**Task description**
Transcribe the listing below only from the line with "Li2MnAs (F-43m), relaxed" up to and including the line with "Li5Mg2Rh2As3 (P3m1), relaxed".

---------- Data records

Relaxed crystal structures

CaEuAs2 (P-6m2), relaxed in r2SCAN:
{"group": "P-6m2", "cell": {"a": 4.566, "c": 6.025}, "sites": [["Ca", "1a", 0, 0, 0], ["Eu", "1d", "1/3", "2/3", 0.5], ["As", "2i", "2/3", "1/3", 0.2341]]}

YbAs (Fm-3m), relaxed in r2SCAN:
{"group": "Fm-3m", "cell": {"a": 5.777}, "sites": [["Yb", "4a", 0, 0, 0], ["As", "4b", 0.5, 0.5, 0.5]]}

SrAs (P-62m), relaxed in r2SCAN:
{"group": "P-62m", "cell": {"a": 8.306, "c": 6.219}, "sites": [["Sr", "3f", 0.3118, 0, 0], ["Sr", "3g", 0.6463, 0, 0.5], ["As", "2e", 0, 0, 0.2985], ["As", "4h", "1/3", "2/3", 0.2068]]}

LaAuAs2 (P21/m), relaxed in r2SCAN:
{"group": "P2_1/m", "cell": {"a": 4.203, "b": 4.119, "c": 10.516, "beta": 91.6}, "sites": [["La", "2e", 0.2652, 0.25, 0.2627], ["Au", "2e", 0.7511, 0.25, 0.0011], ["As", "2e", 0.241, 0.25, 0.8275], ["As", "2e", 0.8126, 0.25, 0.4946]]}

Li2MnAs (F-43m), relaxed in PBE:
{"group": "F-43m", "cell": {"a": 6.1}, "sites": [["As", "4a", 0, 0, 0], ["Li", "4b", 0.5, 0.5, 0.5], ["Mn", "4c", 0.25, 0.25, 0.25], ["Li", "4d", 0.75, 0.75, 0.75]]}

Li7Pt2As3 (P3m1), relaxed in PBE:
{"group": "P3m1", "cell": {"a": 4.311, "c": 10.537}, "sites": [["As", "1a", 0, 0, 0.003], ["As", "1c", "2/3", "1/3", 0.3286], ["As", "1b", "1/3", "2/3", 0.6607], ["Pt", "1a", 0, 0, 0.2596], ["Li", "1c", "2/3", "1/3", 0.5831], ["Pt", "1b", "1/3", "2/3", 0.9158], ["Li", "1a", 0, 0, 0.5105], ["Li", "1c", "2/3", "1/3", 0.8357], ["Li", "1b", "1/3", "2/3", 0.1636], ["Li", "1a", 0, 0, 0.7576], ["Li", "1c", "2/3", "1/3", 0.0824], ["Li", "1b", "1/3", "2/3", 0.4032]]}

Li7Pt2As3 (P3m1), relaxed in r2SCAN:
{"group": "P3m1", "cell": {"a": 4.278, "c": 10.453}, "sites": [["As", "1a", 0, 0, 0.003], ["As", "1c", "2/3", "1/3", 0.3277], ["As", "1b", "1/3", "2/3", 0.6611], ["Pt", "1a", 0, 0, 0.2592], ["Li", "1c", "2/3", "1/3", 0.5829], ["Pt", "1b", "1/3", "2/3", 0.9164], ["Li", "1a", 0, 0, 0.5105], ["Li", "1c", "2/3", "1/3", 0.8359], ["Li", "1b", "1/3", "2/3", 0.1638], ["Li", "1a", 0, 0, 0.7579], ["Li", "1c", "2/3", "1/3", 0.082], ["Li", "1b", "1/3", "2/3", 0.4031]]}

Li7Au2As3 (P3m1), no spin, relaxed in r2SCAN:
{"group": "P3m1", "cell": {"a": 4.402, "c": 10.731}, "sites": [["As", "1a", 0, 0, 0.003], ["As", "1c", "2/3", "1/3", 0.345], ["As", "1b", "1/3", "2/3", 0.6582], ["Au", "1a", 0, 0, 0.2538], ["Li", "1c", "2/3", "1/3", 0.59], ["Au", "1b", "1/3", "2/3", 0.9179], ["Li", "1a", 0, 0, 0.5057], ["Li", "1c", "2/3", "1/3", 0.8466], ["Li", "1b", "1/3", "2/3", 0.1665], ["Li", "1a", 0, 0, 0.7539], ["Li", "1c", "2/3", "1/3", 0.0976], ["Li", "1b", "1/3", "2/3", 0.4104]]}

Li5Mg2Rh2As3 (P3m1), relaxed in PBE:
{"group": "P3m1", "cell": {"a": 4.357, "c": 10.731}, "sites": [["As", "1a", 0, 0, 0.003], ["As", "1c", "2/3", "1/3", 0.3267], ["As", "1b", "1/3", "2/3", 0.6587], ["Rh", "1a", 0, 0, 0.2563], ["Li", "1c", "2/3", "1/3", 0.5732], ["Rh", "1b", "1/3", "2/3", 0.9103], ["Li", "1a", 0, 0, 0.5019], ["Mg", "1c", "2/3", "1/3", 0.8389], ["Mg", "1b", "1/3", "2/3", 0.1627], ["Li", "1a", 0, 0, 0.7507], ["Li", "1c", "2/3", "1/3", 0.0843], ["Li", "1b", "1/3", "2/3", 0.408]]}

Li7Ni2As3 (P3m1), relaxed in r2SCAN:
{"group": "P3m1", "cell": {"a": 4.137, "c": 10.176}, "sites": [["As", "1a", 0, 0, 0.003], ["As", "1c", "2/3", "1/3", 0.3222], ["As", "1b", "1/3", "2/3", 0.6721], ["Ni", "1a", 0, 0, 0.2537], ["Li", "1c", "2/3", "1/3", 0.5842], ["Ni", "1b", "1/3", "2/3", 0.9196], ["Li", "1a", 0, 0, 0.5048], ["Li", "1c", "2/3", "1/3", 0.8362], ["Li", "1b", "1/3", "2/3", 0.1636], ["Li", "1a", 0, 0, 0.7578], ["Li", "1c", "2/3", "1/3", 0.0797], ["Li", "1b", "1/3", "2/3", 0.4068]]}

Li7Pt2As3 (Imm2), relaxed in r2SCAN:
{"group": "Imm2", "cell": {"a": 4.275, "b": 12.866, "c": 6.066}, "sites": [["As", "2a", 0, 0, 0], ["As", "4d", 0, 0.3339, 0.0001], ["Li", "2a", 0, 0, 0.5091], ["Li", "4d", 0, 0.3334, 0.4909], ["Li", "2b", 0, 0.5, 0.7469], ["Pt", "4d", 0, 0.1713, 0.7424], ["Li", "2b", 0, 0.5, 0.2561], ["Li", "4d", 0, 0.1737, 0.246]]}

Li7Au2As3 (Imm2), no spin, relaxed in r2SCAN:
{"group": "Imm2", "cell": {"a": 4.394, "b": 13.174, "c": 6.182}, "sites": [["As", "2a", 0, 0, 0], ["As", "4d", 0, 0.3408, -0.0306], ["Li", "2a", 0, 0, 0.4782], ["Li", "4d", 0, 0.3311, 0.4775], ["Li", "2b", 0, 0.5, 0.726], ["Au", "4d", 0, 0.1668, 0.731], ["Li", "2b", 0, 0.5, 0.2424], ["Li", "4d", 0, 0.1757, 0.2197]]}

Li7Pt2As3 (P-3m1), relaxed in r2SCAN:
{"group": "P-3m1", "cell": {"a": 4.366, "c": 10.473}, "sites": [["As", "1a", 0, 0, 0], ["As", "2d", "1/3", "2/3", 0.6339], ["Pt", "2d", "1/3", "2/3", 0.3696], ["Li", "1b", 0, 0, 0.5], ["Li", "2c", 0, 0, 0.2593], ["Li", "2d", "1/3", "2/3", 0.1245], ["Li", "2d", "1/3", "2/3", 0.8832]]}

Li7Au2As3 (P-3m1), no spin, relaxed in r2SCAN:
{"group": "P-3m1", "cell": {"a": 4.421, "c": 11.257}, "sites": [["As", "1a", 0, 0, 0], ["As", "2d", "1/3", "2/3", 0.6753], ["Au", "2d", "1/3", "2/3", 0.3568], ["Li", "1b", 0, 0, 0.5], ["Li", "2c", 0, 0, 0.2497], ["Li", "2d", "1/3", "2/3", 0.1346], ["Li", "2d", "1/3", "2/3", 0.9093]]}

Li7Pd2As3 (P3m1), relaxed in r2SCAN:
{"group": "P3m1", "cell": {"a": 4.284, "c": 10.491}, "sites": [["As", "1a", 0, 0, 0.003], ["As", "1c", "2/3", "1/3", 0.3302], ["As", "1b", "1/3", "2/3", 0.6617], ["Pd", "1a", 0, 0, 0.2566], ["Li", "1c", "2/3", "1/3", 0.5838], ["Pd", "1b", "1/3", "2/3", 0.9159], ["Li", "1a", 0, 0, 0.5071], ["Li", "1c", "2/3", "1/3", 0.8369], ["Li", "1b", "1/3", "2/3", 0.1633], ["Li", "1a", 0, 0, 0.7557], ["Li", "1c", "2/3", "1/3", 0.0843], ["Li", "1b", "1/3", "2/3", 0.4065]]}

--------------------

**Solution for this task**
Li2MnAs (F-43m), relaxed in PBE:
{"group": "F-43m", "cell": {"a": 6.1}, "sites": [["As", "4a", 0, 0, 0], ["Li", "4b", 0.5, 0.5, 0.5], ["Mn", "4c", 0.25, 0.25, 0.25], ["Li", "4d", 0.75, 0.75, 0.75]]}

Li7Pt2As3 (P3m1), relaxed in PBE:
{"group": "P3m1", "cell": {"a": 4.311, "c": 10.537}, "sites": [["As", "1a", 0, 0, 0.003], ["As", "1c", "2/3", "1/3", 0.3286], ["As", "1b", "1/3", "2/3", 0.6607], ["Pt", "1a", 0, 0, 0.2596], ["Li", "1c", "2/3", "1/3", 0.5831], ["Pt", "1b", "1/3", "2/3", 0.9158], ["Li", "1a", 0, 0, 0.5105], ["Li", "1c", "2/3", "1/3", 0.8357], ["Li", "1b", "1/3", "2/3", 0.1636], ["Li", "1a", 0, 0, 0.7576], ["Li", "1c", "2/3", "1/3", 0.0824], ["Li", "1b", "1/3", "2/3", 0.4032]]}

Li7Pt2As3 (P3m1), relaxed in r2SCAN:
{"group": "P3m1", "cell": {"a": 4.278, "c": 10.453}, "sites": [["As", "1a", 0, 0, 0.003], ["As", "1c", "2/3", "1/3", 0.3277], ["As", "1b", "1/3", "2/3", 0.6611], ["Pt", "1a", 0, 0, 0.2592], ["Li", "1c", "2/3", "1/3", 0.5829], ["Pt", "1b", "1/3", "2/3", 0.9164], ["Li", "1a", 0, 0, 0.5105], ["Li", "1c", "2/3", "1/3", 0.8359], ["Li", "1b", "1/3", "2/3", 0.1638], ["Li", "1a", 0, 0, 0.7579], ["Li", "1c", "2/3", "1/3", 0.082], ["Li", "1b", "1/3", "2/3", 0.4031]]}

Li7Au2As3 (P3m1), no spin, relaxed in r2SCAN:
{"group": "P3m1", "cell": {"a": 4.402, "c": 10.731}, "sites": [["As", "1a", 0, 0, 0.003], ["As", "1c", "2/3", "1/3", 0.345], ["As", "1b", "1/3", "2/3", 0.6582], ["Au", "1a", 0, 0, 0.2538], ["Li", "1c", "2/3", "1/3", 0.59], ["Au", "1b", "1/3", "2/3", 0.9179], ["Li", "1a", 0, 0, 0.5057], ["Li", "1c", "2/3", "1/3", 0.8466], ["Li", "1b", "1/3", "2/3", 0.1665], ["Li", "1a", 0, 0, 0.7539], ["Li", "1c", "2/3", "1/3", 0.0976], ["Li", "1b", "1/3", "2/3", 0.4104]]}

Li5Mg2Rh2As3 (P3m1), relaxed in PBE:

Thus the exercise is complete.